_What to work on_
The string "adsorbed" may appear in lines of the data; report how many lines contain it, with no other output.

Records from a data collection
......

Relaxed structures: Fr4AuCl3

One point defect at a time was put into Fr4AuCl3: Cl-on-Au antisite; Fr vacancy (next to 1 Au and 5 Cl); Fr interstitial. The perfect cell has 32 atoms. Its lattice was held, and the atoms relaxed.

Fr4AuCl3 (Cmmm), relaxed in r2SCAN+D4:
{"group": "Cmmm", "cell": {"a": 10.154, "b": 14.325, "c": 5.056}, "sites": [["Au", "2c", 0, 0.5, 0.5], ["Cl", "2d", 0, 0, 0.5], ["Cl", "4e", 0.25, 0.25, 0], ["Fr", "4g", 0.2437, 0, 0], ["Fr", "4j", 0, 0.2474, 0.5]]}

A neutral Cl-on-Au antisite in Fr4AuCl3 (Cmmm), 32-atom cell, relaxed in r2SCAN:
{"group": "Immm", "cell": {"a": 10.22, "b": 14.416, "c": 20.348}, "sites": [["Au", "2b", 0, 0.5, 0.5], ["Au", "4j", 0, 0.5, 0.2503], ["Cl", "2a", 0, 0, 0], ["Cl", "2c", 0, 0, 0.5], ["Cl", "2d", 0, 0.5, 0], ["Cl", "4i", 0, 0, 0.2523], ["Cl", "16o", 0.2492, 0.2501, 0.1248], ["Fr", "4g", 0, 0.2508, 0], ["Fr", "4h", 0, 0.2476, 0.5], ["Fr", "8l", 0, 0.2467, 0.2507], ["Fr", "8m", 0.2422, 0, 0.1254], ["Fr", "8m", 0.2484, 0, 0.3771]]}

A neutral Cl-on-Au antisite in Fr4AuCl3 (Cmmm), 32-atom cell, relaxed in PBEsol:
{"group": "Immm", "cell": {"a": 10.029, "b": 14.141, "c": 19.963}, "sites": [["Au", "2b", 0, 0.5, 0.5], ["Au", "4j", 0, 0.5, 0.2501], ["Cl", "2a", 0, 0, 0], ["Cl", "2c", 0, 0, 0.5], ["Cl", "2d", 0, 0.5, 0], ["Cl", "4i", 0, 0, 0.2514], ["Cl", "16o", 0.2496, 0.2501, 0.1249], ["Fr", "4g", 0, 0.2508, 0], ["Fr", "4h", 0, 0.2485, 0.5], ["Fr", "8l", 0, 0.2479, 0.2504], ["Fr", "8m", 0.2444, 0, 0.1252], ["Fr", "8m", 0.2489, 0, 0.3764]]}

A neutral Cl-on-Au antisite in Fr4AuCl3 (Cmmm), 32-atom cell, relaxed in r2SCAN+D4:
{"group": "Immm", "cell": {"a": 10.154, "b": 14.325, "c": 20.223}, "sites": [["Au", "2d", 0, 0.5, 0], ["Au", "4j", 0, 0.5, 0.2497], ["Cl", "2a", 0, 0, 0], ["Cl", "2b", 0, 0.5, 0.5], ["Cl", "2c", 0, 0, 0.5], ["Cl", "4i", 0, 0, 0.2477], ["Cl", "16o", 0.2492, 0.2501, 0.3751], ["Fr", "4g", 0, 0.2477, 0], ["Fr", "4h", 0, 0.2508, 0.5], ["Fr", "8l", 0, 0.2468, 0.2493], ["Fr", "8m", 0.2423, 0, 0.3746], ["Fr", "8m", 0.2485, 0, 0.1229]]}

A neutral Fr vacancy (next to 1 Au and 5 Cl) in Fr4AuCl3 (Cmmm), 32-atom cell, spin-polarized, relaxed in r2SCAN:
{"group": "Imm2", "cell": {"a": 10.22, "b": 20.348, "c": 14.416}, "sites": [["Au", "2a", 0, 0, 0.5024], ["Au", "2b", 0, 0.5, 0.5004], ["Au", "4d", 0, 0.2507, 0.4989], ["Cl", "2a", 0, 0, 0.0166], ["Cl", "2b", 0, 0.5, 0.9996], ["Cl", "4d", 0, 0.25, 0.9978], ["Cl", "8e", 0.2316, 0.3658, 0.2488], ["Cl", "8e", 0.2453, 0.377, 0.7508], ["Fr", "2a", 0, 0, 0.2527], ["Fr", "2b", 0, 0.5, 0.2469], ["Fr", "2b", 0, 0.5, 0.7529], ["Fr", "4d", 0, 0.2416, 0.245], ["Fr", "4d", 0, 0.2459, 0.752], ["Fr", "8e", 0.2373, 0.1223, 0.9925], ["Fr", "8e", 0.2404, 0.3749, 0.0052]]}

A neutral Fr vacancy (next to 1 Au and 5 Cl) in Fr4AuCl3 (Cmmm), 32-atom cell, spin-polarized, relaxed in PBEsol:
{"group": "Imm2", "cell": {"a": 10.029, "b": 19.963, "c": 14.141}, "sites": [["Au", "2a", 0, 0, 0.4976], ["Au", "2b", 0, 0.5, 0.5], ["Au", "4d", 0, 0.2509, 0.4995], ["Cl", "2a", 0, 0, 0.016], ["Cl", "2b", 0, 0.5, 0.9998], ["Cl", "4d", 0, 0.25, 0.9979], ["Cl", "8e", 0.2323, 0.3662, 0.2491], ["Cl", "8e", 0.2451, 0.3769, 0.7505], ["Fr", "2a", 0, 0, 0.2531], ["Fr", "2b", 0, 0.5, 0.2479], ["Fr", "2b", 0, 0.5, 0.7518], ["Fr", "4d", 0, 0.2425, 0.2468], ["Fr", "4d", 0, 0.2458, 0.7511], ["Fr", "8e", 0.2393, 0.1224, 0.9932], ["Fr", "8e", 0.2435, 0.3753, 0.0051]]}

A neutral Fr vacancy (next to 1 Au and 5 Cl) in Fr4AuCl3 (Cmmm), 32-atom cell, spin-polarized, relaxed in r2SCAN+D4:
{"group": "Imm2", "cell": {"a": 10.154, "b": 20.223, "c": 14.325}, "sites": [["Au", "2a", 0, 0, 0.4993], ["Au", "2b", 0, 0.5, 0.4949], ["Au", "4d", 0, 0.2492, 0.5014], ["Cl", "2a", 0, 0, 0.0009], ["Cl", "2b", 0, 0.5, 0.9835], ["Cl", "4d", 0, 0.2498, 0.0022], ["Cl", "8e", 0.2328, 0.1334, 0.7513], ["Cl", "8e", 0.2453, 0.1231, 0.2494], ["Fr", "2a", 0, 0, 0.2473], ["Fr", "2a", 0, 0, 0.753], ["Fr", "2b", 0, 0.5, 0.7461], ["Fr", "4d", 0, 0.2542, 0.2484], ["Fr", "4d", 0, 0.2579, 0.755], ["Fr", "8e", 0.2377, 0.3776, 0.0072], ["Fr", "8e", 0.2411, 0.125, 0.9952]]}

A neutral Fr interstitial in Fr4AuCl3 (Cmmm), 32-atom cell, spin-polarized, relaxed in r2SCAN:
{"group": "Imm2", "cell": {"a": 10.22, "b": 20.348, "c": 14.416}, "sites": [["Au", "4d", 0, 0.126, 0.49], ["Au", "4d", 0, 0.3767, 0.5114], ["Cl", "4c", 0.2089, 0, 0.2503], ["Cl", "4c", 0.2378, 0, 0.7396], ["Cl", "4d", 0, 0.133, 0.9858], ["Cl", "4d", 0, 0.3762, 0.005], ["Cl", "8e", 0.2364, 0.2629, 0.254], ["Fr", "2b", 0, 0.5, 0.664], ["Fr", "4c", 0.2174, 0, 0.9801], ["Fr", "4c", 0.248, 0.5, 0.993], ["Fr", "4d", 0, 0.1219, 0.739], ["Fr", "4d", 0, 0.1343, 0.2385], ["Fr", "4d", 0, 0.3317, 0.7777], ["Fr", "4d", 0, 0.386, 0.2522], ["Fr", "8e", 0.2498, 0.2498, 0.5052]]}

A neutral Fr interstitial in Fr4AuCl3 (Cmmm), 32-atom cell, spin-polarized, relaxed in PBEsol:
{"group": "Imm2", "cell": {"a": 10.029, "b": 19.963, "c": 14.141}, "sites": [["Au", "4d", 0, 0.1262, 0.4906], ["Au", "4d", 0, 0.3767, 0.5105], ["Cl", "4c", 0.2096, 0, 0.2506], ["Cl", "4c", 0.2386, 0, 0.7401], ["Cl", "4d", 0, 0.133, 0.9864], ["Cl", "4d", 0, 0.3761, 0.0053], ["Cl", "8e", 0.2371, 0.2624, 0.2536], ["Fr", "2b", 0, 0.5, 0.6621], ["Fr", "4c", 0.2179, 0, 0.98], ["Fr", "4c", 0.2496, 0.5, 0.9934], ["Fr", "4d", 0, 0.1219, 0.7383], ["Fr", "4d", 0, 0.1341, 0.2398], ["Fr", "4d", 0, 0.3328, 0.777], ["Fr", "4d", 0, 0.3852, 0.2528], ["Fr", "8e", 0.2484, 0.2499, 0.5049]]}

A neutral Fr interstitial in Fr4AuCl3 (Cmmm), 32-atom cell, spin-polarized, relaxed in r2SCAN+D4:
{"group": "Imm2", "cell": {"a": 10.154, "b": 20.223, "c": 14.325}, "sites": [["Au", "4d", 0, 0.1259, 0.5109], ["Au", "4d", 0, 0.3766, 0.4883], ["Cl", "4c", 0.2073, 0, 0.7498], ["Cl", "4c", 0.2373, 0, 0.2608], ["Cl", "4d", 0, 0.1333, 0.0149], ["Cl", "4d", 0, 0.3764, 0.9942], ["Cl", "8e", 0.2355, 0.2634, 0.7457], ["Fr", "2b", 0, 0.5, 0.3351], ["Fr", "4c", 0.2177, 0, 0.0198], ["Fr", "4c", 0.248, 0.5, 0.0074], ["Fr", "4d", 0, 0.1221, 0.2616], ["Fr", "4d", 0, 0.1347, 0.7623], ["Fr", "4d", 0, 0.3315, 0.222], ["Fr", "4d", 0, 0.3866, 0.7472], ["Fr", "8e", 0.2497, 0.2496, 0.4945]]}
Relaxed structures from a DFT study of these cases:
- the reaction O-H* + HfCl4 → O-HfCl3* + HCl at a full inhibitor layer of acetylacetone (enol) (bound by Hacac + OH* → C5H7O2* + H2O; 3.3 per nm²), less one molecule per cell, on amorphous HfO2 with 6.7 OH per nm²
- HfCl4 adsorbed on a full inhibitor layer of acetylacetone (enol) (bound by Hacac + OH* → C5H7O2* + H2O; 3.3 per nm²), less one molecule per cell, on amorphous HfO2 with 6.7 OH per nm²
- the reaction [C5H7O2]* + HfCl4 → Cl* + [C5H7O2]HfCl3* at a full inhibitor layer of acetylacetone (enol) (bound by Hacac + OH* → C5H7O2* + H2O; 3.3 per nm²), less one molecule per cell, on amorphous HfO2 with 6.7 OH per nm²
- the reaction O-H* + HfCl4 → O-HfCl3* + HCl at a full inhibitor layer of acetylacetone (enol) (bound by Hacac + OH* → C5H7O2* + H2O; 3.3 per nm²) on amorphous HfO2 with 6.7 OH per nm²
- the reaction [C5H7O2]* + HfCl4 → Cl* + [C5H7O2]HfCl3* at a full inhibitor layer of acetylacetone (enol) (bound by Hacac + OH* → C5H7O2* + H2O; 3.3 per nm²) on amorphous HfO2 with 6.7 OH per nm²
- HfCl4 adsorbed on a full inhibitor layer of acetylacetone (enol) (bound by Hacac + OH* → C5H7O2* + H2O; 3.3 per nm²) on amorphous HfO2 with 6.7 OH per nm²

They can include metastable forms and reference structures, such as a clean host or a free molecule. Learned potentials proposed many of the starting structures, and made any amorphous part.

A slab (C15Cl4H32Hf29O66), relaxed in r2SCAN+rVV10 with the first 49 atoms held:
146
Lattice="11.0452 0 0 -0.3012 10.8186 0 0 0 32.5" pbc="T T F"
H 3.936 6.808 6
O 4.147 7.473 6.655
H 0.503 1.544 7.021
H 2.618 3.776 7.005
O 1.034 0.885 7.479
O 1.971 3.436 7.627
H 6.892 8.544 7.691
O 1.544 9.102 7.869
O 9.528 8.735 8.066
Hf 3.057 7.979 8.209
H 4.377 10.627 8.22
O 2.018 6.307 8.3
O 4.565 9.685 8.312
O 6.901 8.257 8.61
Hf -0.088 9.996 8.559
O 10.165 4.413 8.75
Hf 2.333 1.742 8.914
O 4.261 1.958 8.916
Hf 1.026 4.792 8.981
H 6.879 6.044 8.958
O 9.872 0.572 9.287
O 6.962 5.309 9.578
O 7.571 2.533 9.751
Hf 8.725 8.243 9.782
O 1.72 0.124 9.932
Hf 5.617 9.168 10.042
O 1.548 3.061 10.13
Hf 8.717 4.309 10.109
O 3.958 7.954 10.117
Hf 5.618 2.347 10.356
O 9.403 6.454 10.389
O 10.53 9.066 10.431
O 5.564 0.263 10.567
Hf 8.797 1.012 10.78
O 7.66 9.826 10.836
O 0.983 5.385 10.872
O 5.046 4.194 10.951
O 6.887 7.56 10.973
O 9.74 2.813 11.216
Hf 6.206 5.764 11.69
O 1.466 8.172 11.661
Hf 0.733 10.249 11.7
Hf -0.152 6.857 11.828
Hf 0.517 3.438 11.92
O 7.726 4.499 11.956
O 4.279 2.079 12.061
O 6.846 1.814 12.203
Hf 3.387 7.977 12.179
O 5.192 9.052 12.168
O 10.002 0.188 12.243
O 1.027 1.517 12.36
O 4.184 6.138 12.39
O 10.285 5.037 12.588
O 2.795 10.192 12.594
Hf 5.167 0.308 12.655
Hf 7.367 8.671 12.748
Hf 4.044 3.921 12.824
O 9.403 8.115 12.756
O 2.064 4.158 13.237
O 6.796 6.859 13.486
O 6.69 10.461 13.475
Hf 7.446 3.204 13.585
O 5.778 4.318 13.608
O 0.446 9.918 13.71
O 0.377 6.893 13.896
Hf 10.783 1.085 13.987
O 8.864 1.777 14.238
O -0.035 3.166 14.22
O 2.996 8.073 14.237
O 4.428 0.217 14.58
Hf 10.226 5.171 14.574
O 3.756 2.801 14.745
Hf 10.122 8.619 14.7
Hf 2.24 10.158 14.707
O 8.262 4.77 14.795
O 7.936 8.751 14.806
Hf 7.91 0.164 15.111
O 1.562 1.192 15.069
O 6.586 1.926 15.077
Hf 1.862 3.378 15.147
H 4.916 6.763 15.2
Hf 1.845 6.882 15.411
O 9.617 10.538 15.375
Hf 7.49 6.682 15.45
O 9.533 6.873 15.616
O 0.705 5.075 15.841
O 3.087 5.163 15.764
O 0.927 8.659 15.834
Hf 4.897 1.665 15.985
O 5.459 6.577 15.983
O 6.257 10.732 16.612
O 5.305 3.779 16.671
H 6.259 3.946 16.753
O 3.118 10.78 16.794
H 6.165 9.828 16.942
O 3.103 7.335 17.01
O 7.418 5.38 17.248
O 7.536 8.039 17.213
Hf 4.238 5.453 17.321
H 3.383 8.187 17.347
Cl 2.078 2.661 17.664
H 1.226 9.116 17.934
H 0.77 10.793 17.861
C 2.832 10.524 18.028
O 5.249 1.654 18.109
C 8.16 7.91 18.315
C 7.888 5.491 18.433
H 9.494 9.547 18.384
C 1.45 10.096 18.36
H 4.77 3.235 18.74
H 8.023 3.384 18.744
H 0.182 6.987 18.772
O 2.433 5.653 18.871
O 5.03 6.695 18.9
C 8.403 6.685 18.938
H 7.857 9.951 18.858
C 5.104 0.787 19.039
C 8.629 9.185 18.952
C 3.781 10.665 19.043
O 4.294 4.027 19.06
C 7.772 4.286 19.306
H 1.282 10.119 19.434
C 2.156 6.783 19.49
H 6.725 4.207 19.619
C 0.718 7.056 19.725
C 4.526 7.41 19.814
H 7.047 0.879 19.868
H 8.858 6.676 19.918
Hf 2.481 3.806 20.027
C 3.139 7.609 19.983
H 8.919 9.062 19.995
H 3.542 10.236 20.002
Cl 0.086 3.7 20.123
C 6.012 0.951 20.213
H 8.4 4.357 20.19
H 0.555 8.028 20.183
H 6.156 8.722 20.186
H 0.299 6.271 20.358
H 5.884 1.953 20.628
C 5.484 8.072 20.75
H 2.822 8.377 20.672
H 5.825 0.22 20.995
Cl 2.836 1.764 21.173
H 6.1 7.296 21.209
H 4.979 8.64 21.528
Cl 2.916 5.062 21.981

......

_Result of this exercise_
2